→ EXERCISE PROMPT: The answer must be a single number: how many lines of the records below contain "metal".

Saved entries
First-principles data

r²SCAN+rVV10 run on m-hafnium dioxide finished: density = 10.21 g/cm³, energy above competing phases = -401 meV/atom, cohesive energy = 7.99 eV/atom; vs lab value: density 10.108 g/cm³ (monoclinic, baddeleyite type, 298 K, X-ray density), cohesive energy 7.81 eV per atom (monoclinic, atomization enthalpy at 298 K, thermochemical cycle)
r2SCAN run on Hf₂GeAs₃ in P-4m2 finished: density = 9.74 g/cm³, energy above competing phases = 20 meV/atom, cohesive energy = 4.99 eV/atom, states at Fermi level = 0.31 per eV per atom
r2SCAN run on GaAlP2 in P-4m2 finished: density = 3.23 g/cm³, energy above competing phases = 4 meV/atom, cohesive energy = 3.94 eV/atom
r2SCAN run on Mn₅ZnGa₄ in P4/mmm finished: density = 7.30 g/cm³, energy above competing phases = 11 meV/atom, cohesive energy = 3.10 eV/atom, states at Fermi level = 0.47 per eV per atom
r2SCAN run on Cs2Pt3Se4 in Fmmm finished: density = 7.19 g/cm³, energy above competing phases = -18 meV/atom, cohesive energy = 4.01 eV/atom
r²SCAN+rVV10 run on Ag₂CdSnS₄ in Pm finished: density = 4.90 g/cm³, energy above competing phases = 74 meV/atom, cohesive energy = 3.30 eV/atom, states at Fermi level = 0.01 per eV per atom; vs lab value: Ag2CdSnS4 (orthorhombic): density 4.9521 g/cm³ (X-ray density)
r2SCAN run on Nb6Cu7 in R-3m finished: density = 8.87 g/cm³, energy above competing phases = 36 meV/atom, cohesive energy = 5.05 eV/atom, states at Fermi level = 0.73 per eV per atom
r2SCAN run on Ir4AgB3 in Pmmm finished: density = 15.79 g/cm³, cohesive energy = 6.44 eV/atom, states at Fermi level = 0.327 per eV per atom
r2SCAN run on Ta₂GaB in P6₃/mmc finished: density = 12.38 g/cm³, cohesive energy = 6.78 eV/atom, states at Fermi level = 0.211 per eV per atom
HSE06 run on Cu₁₆Cd₇BeSi₈S₃₂ in Cm finished: density = 4.15 g/cm³, energy above competing phases = 10 meV/atom
r2SCAN run on Zr3C2H in P-3m1 finished: density = 6.37 g/cm³, energy above competing phases = 79 meV/atom, cohesive energy = 6.62 eV/atom, states at Fermi level = 0.38 per eV per atom
r²SCAN+D4 run on Ge₃TeSe₂ in P3m1 finished: density = 5.63 g/cm³, energy above competing phases = 49 meV/atom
First-principles data

compound & symmetry & method & remark & energy relative to the I-4 structure [meV/atom] \\
\hline
tetragonal Li$_2$ZnSnS$_4$ & #121 & WC & doubtful: it includes the strain energy of another functional's geometry & 9.71 \\
defect stannite zinc indium selenide & - & MACE-MPA-0 (machine-learned potential) & - & -0.96 \\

First-principles data

| compound | space group | system | method | remark | result |
|---|---|---|---|---|---|
| the reaction cyclo[C(CH2CH2)CHCHCHCH]* + O* → cyclo[C(CHCH2)CHCHCHCH]* + OH* on Ru(10-11) | - | - | rev-vdW-DF2 | not checked against measurements | reaction energy (each species adsorbed separately) -0.15 eV |
| hydroxylated monoclinic HfO2(-111), with 2.3 terminal OH, 2.3 bridging OH and 2.3 H2O per nm² | - | band of the bend of OH bonded to Hf (3 modes per cell), 1.3 nm² cell | GGA-PBEsol | such values missed their lab check in r2SCAN+rVV10 | harmonic wavenumber (intensity-weighted mean) 692 cm-1 |
| clean Mo(110) | - | C atom (in C3H9Si; bonded to 3 H and Si, and to Mo of the surface; one of 2 alike) of the adsorbed product of the step SiMe3(NMe2) → SiMe3* + NMe2*, at a coverage of 0.89/nm² | r²SCAN on r²SCAN+rVV10 geometries | the product may have lower forms | Bader charge of C (ground state) -0.75 e; Bader charge of C (with the core hole, counting its charge) -1.39 e; adsorbate's gain of Bader electrons with the core hole (which overstates the charge transfer) 0.60; range of the initial-state C 1s shifts over the like atoms (highest less lowest) 0.06 eV |
| Cu2O | Pn-3m, #224 | iron at an interstitial site | HSE | a lower state may be missing; the guest may have taken a host atom's site; a further charge may be stable; this method missed its lab check | highest stable charge 2 e |
| gaseous WHF2⁻ | - | triplet, anion of: difluorohydridotungsten | PBE0-D3(BJ)//ωB97X-D3(BJ) | the singlet is spin-contaminated, so the true gap may differ much; a ground state's spin is unsure | electronic energy of the singlet relative to the triplet 0.08 eV |
| amorphous Ga-Zn oxide (Ga:Zn = 1:1) | - | Zn atom (neighbours O at 1.93, 1.95, 1.95 and 2.11 Å; nearest metal Zn at 2.75 Å; 3.79 Å from the defect) at an O vacancy (charge +1; the missing O was bonded to 1 Ga and 2 Zn; nearest metals Ga at 1.6 Å, Zn at 1.8 Å, Zn at 2.3 Å, Ga at 3.1 Å and Ga at 3.5 Å) | LAK on r²SCAN geometries | not checked against measurements; a learned potential made the glass; the isotropic part lacks core polarization; this form is never the stable one in HSE06 | isotropic ⁶⁷Zn hyperfine coupling -4.7 MHz; principal ⁶⁷Zn hyperfine value (smallest in size) -4.3 MHz; principal ⁶⁷Zn hyperfine value (middle in size) -4.7 MHz; principal ⁶⁷Zn hyperfine value (largest in size) -4.9 MHz |
| non-crystalline In–Ga–Zn oxide with [In]:[Ga]:[Zn] = 3:1:2 | - | In atom (bonded to 6 O; 3.46 Å from the defect) at an O vacancy holding one H (charge -1; as H on metal; the missing O was bonded to 3 In and 1 Zn; nearest metals Zn at 1.7 Å, In at 2.1 Å, In at 2.4 Å, In at 2.5 Å and In at 3.5 Å) | r²SCAN | not checked against measurements; a learned potential made the glass; it may ionize in a larger cell; metals trap two of the electrons, and in HSE06 such forms are almost never as stable as charge +1; without the cell's charged background, about 0.2 eV higher per unit of positive charge; with the core hole its sign may differ | initial-state In 1s binding-energy shift (relative to its element's mean in the defect-free film) -0.21 eV; initial-state In 1s binding-energy shift (relative to the same atom without the defect) -0.10 eV |
| aqueous oxidation of the Si-Si bond of SiH3-SiH3 (a cluster model of silicon) by peracetic acid with HF | - | 3 extra explicit H2O, preassociated etchant at 1 mol/L, concerted oxidation | ωB97M-V/SMD//B3LYP-D4 | this method missed its lab check | Gibbs energy barrier at 25 °C (largest rise from the reactants or any minimum reached first) 120.9 kJ/mol; log10 of the Eyring rate per bond in s⁻¹ (25 °C, 1 mol/L of preassociated etchant) -8.4 |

DFT results

HSE06 run on SiO2 on the {0001} faces of 4H-SiC (structural model 4), C atom (bonded to 1 N at 1.52 Å and 3 Si at 1.96 to 1.98 Å; bonded to the added N; 1.3 Å into the 4H-SiC from the interface at the Si face (0001) of 4H-SiC) at a C dangling bond (backed by three C, a C on a Si site of the top layer) with N in place of the C (charge +1; spin moment 1 μB; 1.1 Å into the 4H-SiC from the interface at the Si face (0001) of 4H-SiC) in a stack (remark: one small model of the interface) finished: IAO partial charge on C in the ground state = -0.66 e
First-principles data

According to r2SCAN meta-GGA, La25Ti (space group P63/m) has a formation energy per atom of 0.02 eV atom⁻¹. According to r2SCAN+rVV10, Ba2CaGa2N4 (space group Pnna) has a modulus of rigidity (G) of 35 GPa and a Young's modulus E of 92 GPa. At the HSE06 hybrid DFT level, Ba$_4$OSe$_3$ (space group Pmmn) shows a volume of 33.4 Å3/atom. According to HSE06 hybrid DFT, RuVO2F6 (space group C2) has a calculated min. direct gap of 2.20 eV and a calculated band gap including spin-orbit coupling of 2.16 eV. According to r2SCAN+rVV10, ZnInSbTe (space group Pmn2$_1$) has a formation energy per atom of -0.34 eV atom⁻¹. At the r2SCAN meta-GGA level, the (111) surface of thorium silicide ThSi (space group Cmcm) shows a work function φ of 3.42 eV. At the r2SCAN meta-GGA level, A15 Zr3Au (space group Pm-3n) shows a formation energy per atom of -0.38 eV atom⁻¹. According to r2SCAN meta-GGA, a neutral N monovacancy in Li$_2$B$_3$C$_2$N (space group Cmcm) has a change in net magnetic moment per vacancy of 1 μ_B. According to r2SCAN+U, K2FeTiO4 (space group Pca21) has a magnetic moment per atom of 0.00 μB per atom. At the r2SCAN meta-GGA level, RhCu3Be4 (space group P4/mmm) shows a formation energy per atom of -0.26 eV atom⁻¹. According to r2SCAN meta-GGA, Cu3WAsSe3 (space group P2) (no spin) has a formation energy per atom of -0.29 eV atom⁻¹. According to r2SCAN+rVV10, K$_2$Ag$_8$MnAl$_5$F$_{28}$ (space group P4/m) has a theoretical density of 4.97 g/cm3, a formation energy with respect to competing phases of 17 meV per atom and a crystal binding energy relative to isolated atoms of 4.46 eV atom⁻¹.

→ ANSWER TO THIS PROBLEM: 2